*Task to complete*
Return, from the data below, each line that contains the word "closest".

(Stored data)
━━━━━━━━━━

Compound	Space group	Functional	Lattice constant a [Å]	Lattice constant c [Å]	Density [g/cm³]	Mean distance to the nearest neighbour [Å]	Shortest distance from Sn to its first shell of neighbours [Å]	Longest distance from Sn to its first shell of neighbours [Å]
SnGe7	R3m	DFT (PBEsol)	4.091	40.17	5.367	2.476	2.570	2.641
HfSiC₂ (Pmc2₁, no. 26), (001) plane strained biaxially by -3.6%, remaining dimensions unchanged
functional: B3LYP
calculated band gap: 1.2 eV

MgMo2Si2 (P4/mbm)
functional: SOGGA
volume: 14 Å³/atom

YHfIrZn (F4̄3m, no. 216)
functional: MACE-MPA-0 (machine-learned potential)
shear modulus (Hill average): 20.71 GPa
Young's modulus (Hill average): 58.71 GPa
elastic constant C11: 155.8 GPa
elastic constant C12: 99.74 GPa
elastic constant C44: 16.88 GPa
Poisson's ratio (Hill average): 0.417

Cs8AsPI2 (C2/m)
functional: PET-OMat-S (machine-learned potential)
energy of formation: -0.7 eV/atom

La₄Lu₂O₉ (P3̄m1, no. 164)
functional: DFT-LDA
calculated band gap: 3.8 eV

Rb₂AuAgSe₂ (C2/m, no. 12)
functional: BEEF-vdW
hole mass (harmonic mean over directions): 1.289 m_e
shear modulus (Hill average): 5.50 GPa
Young's modulus (Hill average): 14.53 GPa
Poisson's ratio (Hill average): 0.322
longitudinal speed of sound in a polycrystal: 2.153 km/s

LiCuGa₂Se₂S₂ (C2, no. 5), -1.2% (010) biaxial strain
functional: PET-OMat-S+D3(BJ) (machine-learned potential)
volume: 20 Å³/atom

Zr₃S₂Se₄ (P3m1, no. 156)
functional: rVV10
hole mass (harmonic mean over directions): 0.271 m_e
shear modulus (Hill average): 22.78 GPa
Young's modulus (Hill average): 56.59 GPa
elastic constant C11: 113.4 GPa
elastic constant C12: 25.37 GPa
Computed values

Formula & Symmetry & Case & observed & Functional & Remark & Result \\
\hline
InGaAs2 & P1 & neutral As vacancy (site 3 of 6), 24-atom cell & - & SCAN & - & calculated E_gap (HOMO-LUMO) 0.000 eV \\
Pd5Sr & P6/mmm & - & - & DFT (PBE) & - & DOS within ~0.4 eV of EF 0.885 states/eV per atom \\
NbPS & Immm & - & - & DFT (PBE) & - & DOS within ~0.2 eV of EF 0.605 states/eV per atom \\
MoW2Nb2S10 & Cm & - & - & r²SCAN+D3(BJ) & - & formation energy per atom -1.12 eV atom⁻¹ \\
cinnabar mercury telluride & P3121 & Se at the Te position, substituted fraction x = 1/12 & - & DFT (PBEsol) & - & unit-cell parameter a 4.499 Å; lattice parameter c 10.15 Å; average distance from the dopant site to its 4 nearest neighbors 2.812 Å; ΔV_atom/V_atom -1.174 % \\
Zr3HfO8 & I-42m & - & - & DFT (PBEsol) & - & mean atomic volume 11.0 Å3/atom \\
AlPO4 (aluminium phosphate) & I-4 & neutral Al monovacancy, 30-atom supercell at -1% (001) epitaxial strain & - & DFT (r2SCAN) & - & net spin magnetization integrated over the cell 3 Bohr magnetons; maximum spin magnetic moment on a single atom 0.452 Bohr magnetons \\
Ag3LiCl4 & C2/m & (100) facet, 6.4 Å thin film & - & DFT (PBE) & - & ionization potential 5.90 eV \\
PtNi2 & - & (001) film, about 12 Å thick ({110} on the underlying cubic axes) & - & DFT (PBEsol) & - & DOS within ~0.2 eV of EF 1.652 states/eV per atom; spin polarisation near the Fermi level -67.19 %; maximum spin magnetic moment on a single atom 0.819 Bohr magnetons \\
rock-salt HfN & Fm-3m & neutral Hf vacancy, 32-atom cell, Hf-rich & - & DFT (PBE) & doubtful & ΔEf 1.84 eV \\
TiTaNbC3 & I4mm & neutral C vacancy (next to 1 Nb, 1 Ta and 4 Ti), 30-atom cell, from the pure elements & - & DFT (PBE) & - & ΔEf 0.58 eV \\
Ga9Ta2Zr & C2/m & (100) facet, 6.9 Å thin film & - & DFT (PBEsol) & - & DOS within ~0.2 eV of EF 0.633 states/eV per atom \\
PbSn3S4 & Pm-3m & - & - & DFT (LDA) & - & calculated E_gap 0.00 eV \\
Al2PSb & R3m & (11-20) facet, 16.6 Å thin film & - & DFT (r2SCAN) & - & average distance from each atom to its closest neighbor 2.433 Å; vertical distance between the film's topmost and bottommost nuclei 15.51 Å; smallest interatomic separation 2.316 Å \\
ZnMnO2 & P-6m2 & (11-20) facet, 7.1 Å thin film & - & rigid-ion Morse (force field) & not the ground state & surface formation energy 0.98 J/m^2 \\
Cu2Th & - & slab model of the (10-11) surface, thickness ≈ 10 Å, Au substituted for the outermost Cu & - & DFT (PBEsol) & - & DOS within ~0.2 eV of EF 0.838 states/eV per atom \\
GaInSSe & - & two-dimensional crystal & - & LAK & doubtful & ionization potential 6.13 eV \\
ZrO2 & P42/nmc & neutral Li interstitial, 24-atom cell & - & HSE03 & doubtful & net spin magnetization integrated over the cell 1 Bohr magnetons \\
NbHf2VC4 & Pmmm & - & - & SCAN & - & DOS within ~0.4 eV of EF 0.364 states/eV per atom \\
TiHfSi4 & Amm2 & (010) facet, 7.2 Å thin film & - & DFT (PBE) & - & average distance from each atom to its closest neighbor 2.498 Å; vertical distance between the film's topmost and bottommost nuclei 6.031 Å; smallest interatomic separation 2.371 Å \\
NiCoRuSi6 & Imm2 & - & - & DFT (LDA) & doubtful: it includes the strain energy of another functional's geometry & formation energy per atom -0.45 eV atom⁻¹ \\
Ta5WNb2C6 & Pm & - & - & DFT (PBE) & - & DOS within ~0.4 eV of EF 0.324 states/eV per atom; enthalpy of mixing ΔH_mix from the R3m end members Ta3NbC3 and W3NbC3 22.00 meV atom⁻¹ \\
HfFe2SrO6 & R3 & neutral Sr monovacancy, 40-atom cell, chemical potentials of the pure elements & - & DFT (r2SCAN) & - & ΔEf 8.01 eV \\
4H-tin disulfide & - & two-dimensional crystal, 2-layer slab & SnS2 (P-3m1): electron affinity = 4.16 eV (single crystal, 300 K, slight surface contamination, possible band bending, XPS and IPES) & HSE06@PBE & - & electron affinity 5.03 eV \\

━━━━━━━━━━

*Exercise response*
Al2PSb & R3m & (11-20) facet, 16.6 Å thin film & - & DFT (r2SCAN) & - & average distance from each atom to its closest neighbor 2.433 Å; vertical distance between the film's topmost and bottommost nuclei 15.51 Å; smallest interatomic separation 2.316 Å \\
TiHfSi4 & Amm2 & (010) facet, 7.2 Å thin film & - & DFT (PBE) & - & average distance from each atom to its closest neighbor 2.498 Å; vertical distance between the film's topmost and bottommost nuclei 6.031 Å; smallest interatomic separation 2.371 Å \\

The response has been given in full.